** EXERCISE DETAILS **
Please work out how many lines below contain the word "grown", and reply with only that number.

- - -

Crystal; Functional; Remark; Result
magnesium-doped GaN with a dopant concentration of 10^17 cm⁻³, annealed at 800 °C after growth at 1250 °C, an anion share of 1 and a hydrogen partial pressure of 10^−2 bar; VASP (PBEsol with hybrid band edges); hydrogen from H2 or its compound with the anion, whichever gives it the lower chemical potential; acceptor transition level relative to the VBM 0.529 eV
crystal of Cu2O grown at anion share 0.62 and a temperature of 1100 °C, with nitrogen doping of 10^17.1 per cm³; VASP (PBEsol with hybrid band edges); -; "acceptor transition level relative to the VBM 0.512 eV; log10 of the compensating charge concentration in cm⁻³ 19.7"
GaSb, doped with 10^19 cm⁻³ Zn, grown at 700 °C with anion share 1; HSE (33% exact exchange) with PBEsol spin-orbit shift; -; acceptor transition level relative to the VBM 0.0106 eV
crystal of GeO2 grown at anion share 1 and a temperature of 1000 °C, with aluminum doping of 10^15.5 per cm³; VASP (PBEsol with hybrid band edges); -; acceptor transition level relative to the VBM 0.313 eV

- - -

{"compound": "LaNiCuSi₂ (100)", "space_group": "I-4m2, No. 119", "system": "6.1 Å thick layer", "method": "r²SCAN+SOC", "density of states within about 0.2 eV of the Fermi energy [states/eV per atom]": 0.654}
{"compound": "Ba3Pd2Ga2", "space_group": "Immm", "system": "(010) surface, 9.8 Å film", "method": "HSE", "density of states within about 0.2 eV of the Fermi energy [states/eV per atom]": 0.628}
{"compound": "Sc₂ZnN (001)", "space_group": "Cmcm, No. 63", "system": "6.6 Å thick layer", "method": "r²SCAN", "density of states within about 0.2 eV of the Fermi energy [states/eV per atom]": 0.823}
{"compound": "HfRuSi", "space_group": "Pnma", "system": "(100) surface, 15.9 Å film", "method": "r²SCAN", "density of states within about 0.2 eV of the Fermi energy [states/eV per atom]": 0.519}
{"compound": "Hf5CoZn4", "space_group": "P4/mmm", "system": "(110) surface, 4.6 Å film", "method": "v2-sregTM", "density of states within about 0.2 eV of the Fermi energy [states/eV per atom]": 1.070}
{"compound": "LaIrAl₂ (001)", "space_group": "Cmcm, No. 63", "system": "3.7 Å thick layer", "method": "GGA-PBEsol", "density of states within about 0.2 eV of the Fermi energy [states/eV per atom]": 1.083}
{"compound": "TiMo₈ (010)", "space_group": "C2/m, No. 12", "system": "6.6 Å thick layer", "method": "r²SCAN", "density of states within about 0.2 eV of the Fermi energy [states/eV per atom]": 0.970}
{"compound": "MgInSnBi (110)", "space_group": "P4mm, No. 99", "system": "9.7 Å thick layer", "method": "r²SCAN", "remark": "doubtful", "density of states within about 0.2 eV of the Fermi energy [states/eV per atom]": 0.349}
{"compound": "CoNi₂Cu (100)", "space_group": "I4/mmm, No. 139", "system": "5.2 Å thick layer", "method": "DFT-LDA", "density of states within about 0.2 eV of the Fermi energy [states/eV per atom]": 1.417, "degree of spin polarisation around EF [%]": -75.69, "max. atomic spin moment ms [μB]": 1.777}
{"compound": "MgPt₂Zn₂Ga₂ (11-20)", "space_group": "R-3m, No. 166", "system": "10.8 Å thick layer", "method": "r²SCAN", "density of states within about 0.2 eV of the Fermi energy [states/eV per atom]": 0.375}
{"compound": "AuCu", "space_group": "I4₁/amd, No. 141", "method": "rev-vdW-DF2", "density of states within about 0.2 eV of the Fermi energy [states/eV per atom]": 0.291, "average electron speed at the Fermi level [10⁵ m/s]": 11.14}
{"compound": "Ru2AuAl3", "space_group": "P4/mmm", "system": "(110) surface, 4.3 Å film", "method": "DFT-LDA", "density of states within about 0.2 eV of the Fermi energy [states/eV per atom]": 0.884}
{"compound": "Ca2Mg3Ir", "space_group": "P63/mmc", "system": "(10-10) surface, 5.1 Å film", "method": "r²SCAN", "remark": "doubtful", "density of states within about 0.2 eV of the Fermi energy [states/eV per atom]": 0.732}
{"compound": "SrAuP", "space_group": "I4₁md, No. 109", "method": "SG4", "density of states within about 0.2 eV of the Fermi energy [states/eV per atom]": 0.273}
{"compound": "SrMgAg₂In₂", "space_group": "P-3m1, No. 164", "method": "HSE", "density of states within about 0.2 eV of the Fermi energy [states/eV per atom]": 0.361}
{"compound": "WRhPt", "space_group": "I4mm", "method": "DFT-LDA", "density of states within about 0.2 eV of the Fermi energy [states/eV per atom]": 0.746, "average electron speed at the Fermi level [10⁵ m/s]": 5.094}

- - -

** ANSWER TO THIS PROBLEM **
3